## Exercise objective
Please write out exactly the lines that begin at the line containing "With PET-OMAD-S (machine-learned" and run to the end of the records.

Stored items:
Calculations on Zr$_3$NiO [Cmcm] (+2.25% biaxial (010) strain at constant perpendicular cell length) with r2SCAN meta-GGA yield a strain energy per atom of 18.29 meV per atom and a mean in-plane stress σ$_∥$ (positive = tensile) of 7.785 GPa.
With r2SCAN meta-GGA, we obtain for Hf3ZrO8 [I-42m] (+2% biaxial strain in the (001) plane) a strain energy per atom of 16.18 meV per atom and a mean in-plane stress σ$_∥$ (positive = tensile) of 11.30 GPa.
Calculations on MgHg4S5 [P3m1] (-3% uniaxial strain along [1-100], other dimensions held) with r2SCAN meta-GGA yield a strain energy per atom of 5.948 meV per atom and a uniaxial stress (tension positive) of -2.455 GPa.
Calculations on UAsTe [P4/nmm] (+4.5% biaxial (001) strain at constant perpendicular cell length) with MACE-MPA-0 (machine-learned potential) yield a strain energy per atom of 49.15 meV per atom and a mean in-plane stress σ$_∥$ (positive = tensile) of 6.268 GPa.
With DFT (PBEsol), we obtain for CaRuCuSi2 [I-4m2] (-1% biaxial strain in the (001) plane) (remark: doubtful) a strain energy per atom of 1.573 meV per atom.
With DFT (PBEsol), we obtain for Sc$_2$InGaO$_6$ [R3] (uniaxial [11-20] strain of -0.75%) a strain energy per atom of 0.449 meV per atom and a uniaxial stress (tension positive) of -1.511 GPa.
With PET-OMAD-S (machine-learned potential), we obtain for TaAs$_2$ (tantalum diarsenide) [C2/m] (uniaxial [010] strain of -1.5%) a strain energy per atom of 1.799 meV per atom and a uniaxial stress (tension positive) of -2.196 GPa.
With r2SCAN meta-GGA, we obtain for RhCo$_3$Al$_4$ [P4/mmm] (ε = +2.25% along [001], all other strain components zero) (remark: doubtful) a strain energy per atom of 5.927 meV per atom.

## Solution below
With PET-OMAD-S (machine-learned potential), we obtain for TaAs$_2$ (tantalum diarsenide) [C2/m] (uniaxial [010] strain of -1.5%) a strain energy per atom of 1.799 meV per atom and a uniaxial stress (tension positive) of -2.196 GPa.
With r2SCAN meta-GGA, we obtain for RhCo$_3$Al$_4$ [P4/mmm] (ε = +2.25% along [001], all other strain components zero) (remark: doubtful) a strain energy per atom of 5.927 meV per atom.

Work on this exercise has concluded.